Requirement: Transcribe the data below exactly, but only from the line containing "NaHS3 & P21" through its final line, both included.

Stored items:
Compound & Space group & Method & Result \\
\hline
NaMgCrCl6 & P-31c & r2SCAN+U & nearest neighbours (Cr–Cl) 2.37 Å; nearest neighbours (Mg–Cl) 2.49 Å; nearest neighbours (Na–Cl) 2.82 Å \\
Y4SiTe3 & Cmmm & r2SCAN+rVV10 & nearest neighbours (Y–Si) 2.83 Å; nearest neighbours (Y–Te) 3.05 Å \\
C30H22N2S6 & P-1 & r2SCAN+rVV10 & nearest neighbours (C–H) 1.08 Å; nearest neighbours (C–N) 1.36 Å; nearest neighbours (C–C) 1.37 Å; nearest neighbours (C–S) 1.65 Å \\
Sr6Pd5O15 & C2 & r2SCAN & nearest neighbours (Pd–O) 1.94 Å; nearest neighbours (Sr–O) 2.42 Å \\
CaAlCl5 & C2/c & r2SCAN+rVV10 & nearest neighbours (Al–Cl) 2.15 Å; nearest neighbours (Ca–Cl) 2.61 Å \\
Cs6BaI8 & R-3 & r2SCAN+rVV10 & nearest neighbours (Ba–I) 3.42 Å; nearest neighbours (Cs–I) 3.82 Å \\
(NH4)2MgF4 & P21/c & r2SCAN+rVV10 & nearest neighbours (N–H) 1.03 Å; nearest neighbours (H–F) 1.71 Å; nearest neighbours (Mg–F) 1.99 Å \\
BiAlGeO5 & C2/c & r2SCAN & nearest neighbours (Ge–O) 1.74 Å; nearest neighbours (Al–O) 1.84 Å; nearest neighbours (Bi–O) 2.14 Å \\
Eu6Mg7H26 & C2/m & r2SCAN & nearest neighbours (Mg–H) 1.87 Å; nearest neighbours (Eu–H) 2.36 Å \\
NaHS3 & P21 & r2SCAN & nearest neighbours (H–S) 1.41 Å; nearest neighbours (S–S) 2.07 Å; nearest neighbours (Na–S) 2.84 Å \\
Pb3O2(SO3) & Cmc21 & r2SCAN+rVV10 & nearest neighbours (S–O) 1.53 Å; nearest neighbours (Pb–O) 2.20 Å \\
Cr5As4 & I4/m & r2SCAN & nearest neighbours (Cr–As) 2.49 Å \\
PuTcB2 & Pnma & r2SCAN & nearest neighbours (B–B) 1.79 Å; nearest neighbours (Tc–B) 2.27 Å; nearest neighbours (Pu–B) 2.65 Å \\
InSnF4 & P-1 & r2SCAN & nearest neighbours (Sn–F) 1.97 Å; nearest neighbours (In–F) 2.33 Å \\
LaPd2PtGe & I4mm & r2SCAN & nearest neighbours (Pt–Ge) 2.43 Å; nearest neighbours (Pd–Ge) 2.47 Å; nearest neighbours (La–Pt) 3.06 Å \\
Mg7Zn3 & C2/m & r2SCAN & nearest neighbours (Mg–Zn) 2.73 Å \\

Task result:
NaHS3 & P21 & r2SCAN & nearest neighbours (H–S) 1.41 Å; nearest neighbours (S–S) 2.07 Å; nearest neighbours (Na–S) 2.84 Å \\
Pb3O2(SO3) & Cmc21 & r2SCAN+rVV10 & nearest neighbours (S–O) 1.53 Å; nearest neighbours (Pb–O) 2.20 Å \\
Cr5As4 & I4/m & r2SCAN & nearest neighbours (Cr–As) 2.49 Å \\
PuTcB2 & Pnma & r2SCAN & nearest neighbours (B–B) 1.79 Å; nearest neighbours (Tc–B) 2.27 Å; nearest neighbours (Pu–B) 2.65 Å \\
InSnF4 & P-1 & r2SCAN & nearest neighbours (Sn–F) 1.97 Å; nearest neighbours (In–F) 2.33 Å \\
LaPd2PtGe & I4mm & r2SCAN & nearest neighbours (Pt–Ge) 2.43 Å; nearest neighbours (Pd–Ge) 2.47 Å; nearest neighbours (La–Pt) 3.06 Å \\
Mg7Zn3 & C2/m & r2SCAN & nearest neighbours (Mg–Zn) 2.73 Å \\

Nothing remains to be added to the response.